**EXERCISE AIM**
Below are the records; retype each one exactly.

[SOURCE RECORDS — start]

Simulation summary

tetragonal Co₃B (I-42m) / MACE-MPA-0 (machine-learned potential) / formation energy: -0.16 eV/atom
TaRu2Co (Pmm2) / r2SCAN meta-GGA / formation energy: -0.15 eV/atom
BaCo3Ni2 (P6/mmm) / r2SCAN meta-GGA / formation energy: 0.30 eV/atom
cubic NbCoPtAl (F-43m) / r2SCAN meta-GGA / formation energy: -0.56 eV/atom
hexagonal Hf₃Zr₃FeBi₂ (P-62m) / SevenNet-l3i5 (machine-learned potential) / formation energy: -0.32 eV/atom
hexagonal U₂Zr (P6/mmm) / optB88-vdW (remark: doubtful: it includes the strain energy of another functional's geometry) / formation energy: 0.09 eV/atom
monoclinic Ti₅Se₃S (Cm) / SCAN (remark: doubtful: it includes the strain energy of another functional's geometry) / formation energy: -1.22 eV/atom
cubic VAl₄ (Im-3m) / mBEEF / formation energy: 0.10 eV/atom
orthorhombic AgAlS₂ (Ama2) / MS-PBEl / formation energy: -0.64 eV/atom
cubic ordered Mg₀.₂₅Zn₀.₇₅Po (P-43m) / PET-MAD-S 1.6+D3(BJ) (machine-learned potential) / formation energy: -0.39 eV/atom
rhombohedral MgBe₂Zn₂S₅ (R3m) / SevenNet-l3i5 (machine-learned potential) / formation energy: -0.97 eV/atom
tetragonal CaCo₂As₂ (I4/mmm) / r2SCAN meta-GGA / formation energy: -0.62 eV/atom
tetragonal ordered NiIr₂Ga₀.₅Al₀.₅ (P4/mmm) / HSE06 hybrid DFT (remark: doubtful) / formation energy: -0.51 eV/atom
tetragonal Cu₃BS₄ (I-42m) / r2SCAN+D3(BJ) / formation energy: -0.46 eV/atom
tetragonal CoPt₅ (P4/mmm) / BEEF-vdW (remark: doubtful) / formation energy: -0.04 eV/atom
cubic CrFe₂Al (F-43m) / SCAN / formation energy: -0.06 eV/atom
B1 InN / RPA@r2SCAN / formation energy: 0.11 eV/atom; vs experiment: InN (P63mc): formation enthalpy -4.2 kcal/mol (298 K)
trigonal Ru₂Si₃ (P-3m1) / PET-OMAD-S (machine-learned potential) / formation energy: -0.50 eV/atom
Sn3SeS3Te2 (P3m1) / DFT-LDA (remark: doubtful: it includes the strain energy of another functional's geometry) / formation energy: -0.28 eV/atom
triclinic C₃H₅NO₂ (P-1) / HSE06+D3(BJ) (remark: doubtful: it includes the strain energy of another functional's geometry) / formation energy: -0.51 eV/atom
tetragonal TaPd (P4/mmm) / HSE06 hybrid DFT / formation energy: -0.35 eV/atom
HfCuF6 (R-3) / DFT (PBEsol) / formation energy: -2.85 eV/atom
rhombohedral Sn₂Cd₃Te₅ (R-3m) / PET-OMat-S (machine-learned potential) / formation energy: -0.29 eV/atom
orthorhombic Lu₄CO₃ (Cmmm) / DFT (PBEsol) / formation energy: -2.42 eV/atom
Nd6Ni2In (Immm) / DFT (PBE) / formation energy: -0.27 eV/atom
trigonal Ru₂Ga₂Ge (P-3m1) / DFT (PBEsol) / formation energy: -0.23 eV/atom
orthorhombic ordered BaMgSi₀.₅Ge₀.₅ (Pmc2₁) / r2SCAN+D3(BJ) / formation energy: -0.51 eV/atom
WC (P4/nmm) / MACE-MPA-0 (machine-learned potential) / formation energy: 0.24 eV/atom; vs experiment: WC (P-6m2): formation enthalpy -38 kJ/mol (298 K)
tetragonal KCaTi₂O₆ (P4/mmm) / r2SCAN meta-GGA / formation energy: -2.97 eV/atom
trigonal Ti₆Sc₂N (P-3m1) / DFT (PBEsol) / formation energy: -0.41 eV/atom
orthorhombic Ag₂HgGeO₄ (Ama2) / MACE-MPA-0 (machine-learned potential) / formation energy: -0.81 eV/atom
Fe7Si2O12 (C2/c) / DFT (PBEsol) / formation energy: -1.53 eV/atom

[SOURCE RECORDS — finish]

**EXERCISE OUTPUT**
Simulation summary

tetragonal Co₃B (I-42m) / MACE-MPA-0 (machine-learned potential) / formation energy: -0.16 eV/atom
TaRu2Co (Pmm2) / r2SCAN meta-GGA / formation energy: -0.15 eV/atom
BaCo3Ni2 (P6/mmm) / r2SCAN meta-GGA / formation energy: 0.30 eV/atom
cubic NbCoPtAl (F-43m) / r2SCAN meta-GGA / formation energy: -0.56 eV/atom
hexagonal Hf₃Zr₃FeBi₂ (P-62m) / SevenNet-l3i5 (machine-learned potential) / formation energy: -0.32 eV/atom
hexagonal U₂Zr (P6/mmm) / optB88-vdW (remark: doubtful: it includes the strain energy of another functional's geometry) / formation energy: 0.09 eV/atom
monoclinic Ti₅Se₃S (Cm) / SCAN (remark: doubtful: it includes the strain energy of another functional's geometry) / formation energy: -1.22 eV/atom
cubic VAl₄ (Im-3m) / mBEEF / formation energy: 0.10 eV/atom
orthorhombic AgAlS₂ (Ama2) / MS-PBEl / formation energy: -0.64 eV/atom
cubic ordered Mg₀.₂₅Zn₀.₇₅Po (P-43m) / PET-MAD-S 1.6+D3(BJ) (machine-learned potential) / formation energy: -0.39 eV/atom
rhombohedral MgBe₂Zn₂S₅ (R3m) / SevenNet-l3i5 (machine-learned potential) / formation energy: -0.97 eV/atom
tetragonal CaCo₂As₂ (I4/mmm) / r2SCAN meta-GGA / formation energy: -0.62 eV/atom
tetragonal ordered NiIr₂Ga₀.₅Al₀.₅ (P4/mmm) / HSE06 hybrid DFT (remark: doubtful) / formation energy: -0.51 eV/atom
tetragonal Cu₃BS₄ (I-42m) / r2SCAN+D3(BJ) / formation energy: -0.46 eV/atom
tetragonal CoPt₅ (P4/mmm) / BEEF-vdW (remark: doubtful) / formation energy: -0.04 eV/atom
cubic CrFe₂Al (F-43m) / SCAN / formation energy: -0.06 eV/atom
B1 InN / RPA@r2SCAN / formation energy: 0.11 eV/atom; vs experiment: InN (P63mc): formation enthalpy -4.2 kcal/mol (298 K)
trigonal Ru₂Si₃ (P-3m1) / PET-OMAD-S (machine-learned potential) / formation energy: -0.50 eV/atom
Sn3SeS3Te2 (P3m1) / DFT-LDA (remark: doubtful: it includes the strain energy of another functional's geometry) / formation energy: -0.28 eV/atom
triclinic C₃H₅NO₂ (P-1) / HSE06+D3(BJ) (remark: doubtful: it includes the strain energy of another functional's geometry) / formation energy: -0.51 eV/atom
tetragonal TaPd (P4/mmm) / HSE06 hybrid DFT / formation energy: -0.35 eV/atom
HfCuF6 (R-3) / DFT (PBEsol) / formation energy: -2.85 eV/atom
rhombohedral Sn₂Cd₃Te₅ (R-3m) / PET-OMat-S (machine-learned potential) / formation energy: -0.29 eV/atom
orthorhombic Lu₄CO₃ (Cmmm) / DFT (PBEsol) / formation energy: -2.42 eV/atom
Nd6Ni2In (Immm) / DFT (PBE) / formation energy: -0.27 eV/atom
trigonal Ru₂Ga₂Ge (P-3m1) / DFT (PBEsol) / formation energy: -0.23 eV/atom
orthorhombic ordered BaMgSi₀.₅Ge₀.₅ (Pmc2₁) / r2SCAN+D3(BJ) / formation energy: -0.51 eV/atom
WC (P4/nmm) / MACE-MPA-0 (machine-learned potential) / formation energy: 0.24 eV/atom; vs experiment: WC (P-6m2): formation enthalpy -38 kJ/mol (298 K)
tetragonal KCaTi₂O₆ (P4/mmm) / r2SCAN meta-GGA / formation energy: -2.97 eV/atom
trigonal Ti₆Sc₂N (P-3m1) / DFT (PBEsol) / formation energy: -0.41 eV/atom
orthorhombic Ag₂HgGeO₄ (Ama2) / MACE-MPA-0 (machine-learned potential) / formation energy: -0.81 eV/atom
Fe7Si2O12 (C2/c) / DFT (PBEsol) / formation energy: -1.53 eV/atom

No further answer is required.